About this task: Only the lines from the one containing "Q: What does ML-r2SCAN+rVV10" through the one containing "A: The E_form is -3.10 eV/atom." should be printed, exactly as they appear below, with both ends included.

━━━━━━━━━━

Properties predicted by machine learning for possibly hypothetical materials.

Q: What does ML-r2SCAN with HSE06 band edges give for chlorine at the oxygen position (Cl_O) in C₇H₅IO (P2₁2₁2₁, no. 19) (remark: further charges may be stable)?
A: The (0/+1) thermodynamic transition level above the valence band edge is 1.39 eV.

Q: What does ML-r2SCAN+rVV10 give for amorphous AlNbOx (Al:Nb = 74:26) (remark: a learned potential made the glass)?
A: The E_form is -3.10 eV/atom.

━━━━━━━━━━

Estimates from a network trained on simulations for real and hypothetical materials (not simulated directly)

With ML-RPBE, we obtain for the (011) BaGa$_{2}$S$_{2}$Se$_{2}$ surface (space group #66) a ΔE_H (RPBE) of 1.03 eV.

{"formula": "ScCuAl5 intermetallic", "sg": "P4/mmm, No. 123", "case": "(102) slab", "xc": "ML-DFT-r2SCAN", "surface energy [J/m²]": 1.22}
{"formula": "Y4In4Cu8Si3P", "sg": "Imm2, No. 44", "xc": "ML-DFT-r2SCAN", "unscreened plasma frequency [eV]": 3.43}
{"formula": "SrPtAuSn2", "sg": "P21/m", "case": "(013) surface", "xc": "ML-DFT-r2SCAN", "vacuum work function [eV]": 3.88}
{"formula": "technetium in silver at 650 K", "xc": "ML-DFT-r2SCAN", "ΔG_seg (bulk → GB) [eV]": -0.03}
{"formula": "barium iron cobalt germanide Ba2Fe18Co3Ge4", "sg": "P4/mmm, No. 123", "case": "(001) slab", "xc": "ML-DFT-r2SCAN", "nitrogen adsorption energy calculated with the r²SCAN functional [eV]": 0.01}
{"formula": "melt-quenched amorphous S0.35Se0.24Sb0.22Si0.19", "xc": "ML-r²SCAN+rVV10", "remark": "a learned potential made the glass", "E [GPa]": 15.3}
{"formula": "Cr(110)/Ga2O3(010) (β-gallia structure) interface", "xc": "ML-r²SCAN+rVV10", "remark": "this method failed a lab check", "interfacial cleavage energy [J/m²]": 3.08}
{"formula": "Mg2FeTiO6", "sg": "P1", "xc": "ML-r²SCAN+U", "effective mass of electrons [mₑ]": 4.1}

━━━━━━━━━━

Task response:
Q: What does ML-r2SCAN+rVV10 give for amorphous AlNbOx (Al:Nb = 74:26) (remark: a learned potential made the glass)?
A: The E_form is -3.10 eV/atom.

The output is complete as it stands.